• Task requirements: Repeat exactly, and only, the lines below starting at the line that contains "With the ML-r2SCAN" and ending at the line that contains "For Mg substituting", inclusive of both.

• Supplied material:
These notes report only estimates from a machine-learned model of what the named methods would give, not calculations or measurements. Some random noise has been added.

ML-HSE06 binding energy (separated minus paired, all defects neutral) for vanadium at an interstitial site in the first coordination shell of Na occupying one Ga site in GaP: 3.0 eV.
The neutral-pair binding energy for germanium containing Na substituting for Ge and the Na_Ge substitutional defect as nearest neighbours, according to ML-HSE06, is 2.4 eV.
Density functional theory with ML-HSE06 puts the binding energy of the added interstitial for one Au atom in an interstitial position held at the vacancy-centred Be2V cluster in Si (remark: all defects neutral) at 4.8 eV.
If you need the total binding energy for a monovacancy with one Bi and two Be substituted in its first shell in Ge (remark: all defects neutral), ML-HSE06 gives 3.15 eV.
We consider the Sn2CV complex in Ge (Fd-3m), for which the ML-HSE06 vacancy-dopant cluster binding energy (amount by which the neutral cluster lies below all its isolated neutral parts) is 1.5 eV.
Evaluating the energy of segregation (dopant at the optimal interface site minus dopant in the semiconductor) for amorphous Ti0.8Zr0.2O2 on Ge(001) with substitutional Sb at the interface (remark: an idealized interface; a learned potential made the glass) with ML-r2SCAN gives -0.60 eV.
The defect-pair binding energy (all species neutral, positive for attraction) that ML-HSE06 assigns to a single Ta interstitial and the Se_O substitutional defect side by side in HfZrO4 (Pc) is 0.7 eV.
Property: neutral complex binding energy; system: P at a site normally held by S paired with a single S adatom at nearest-neighbour distance in monolayer MoS2; ML-HSE06 value: 1.72 eV.
With the ML-r2SCAN functional, the energy of segregation (dopant at the optimal interface site minus dopant in the semiconductor) for NbAl3 on Si(001) with the Al_i defect at the interface (remark: an idealized interface) works out to -1.06 eV.
For Mg substituting for Ge at the boundary between Ge(111) and a film of Li (remark: an idealized interface), the segregation energy per atom (most stable interface position minus a position inside the semiconductor) expected from ML-r2SCAN is -1.0 eV.
For reference, the ML-r2SCAN segregation energy (negative when the best interface site is more stable than a site inside the semiconductor) for B on a host lattice site at the junction of LaRh3 and Si(111) (remark: an idealized interface) is -0.65 eV.
ML-r2SCAN | one B atom in an interstitial position at the boundary between Ge(001) and a film of amorphous Tm0.9Zn0.1O1.45 (remark: an idealized interface; a learned potential made the glass) | energy of segregation (dopant at the optimal interface site minus dopant in the semiconductor) | -6.3 eV
The table lists the ML-r2SCAN+rVV10 relaxed adhesion energy (work per area to split the interface, minimized over which surface keeps the impurity) for Al3Sc(111) on SiC(11-20) (4H structure) with B at an areal density of 5.6 nm^-2 trapped beneath the film (remark: this method failed its lab check) as about 2.5 J/m2.
The ML-HSE06 prediction for the neutral-state binding energy of interstitial H and substitutional Sc on the Ge site side by side in quartz-type GeO2 is 4.6 eV.
ML-HSE06 predicts the vacancy-dopant cluster binding energy (amount by which the neutral cluster lies below all its isolated neutral parts) for a vacancy with one Sn and two In on neighbouring lattice sites in Si (Fd-3m) to be 4.3 eV.
According to ML-HSE06, the pair binding energy for the Ga vacancy and substitutional Sc on the In site side by side in InGaAs2 (P-4m2) (remark: all defects neutral) equals 0.2 eV.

• Exercise solution:
With the ML-r2SCAN functional, the energy of segregation (dopant at the optimal interface site minus dopant in the semiconductor) for NbAl3 on Si(001) with the Al_i defect at the interface (remark: an idealized interface) works out to -1.06 eV.
For Mg substituting for Ge at the boundary between Ge(111) and a film of Li (remark: an idealized interface), the segregation energy per atom (most stable interface position minus a position inside the semiconductor) expected from ML-r2SCAN is -1.0 eV.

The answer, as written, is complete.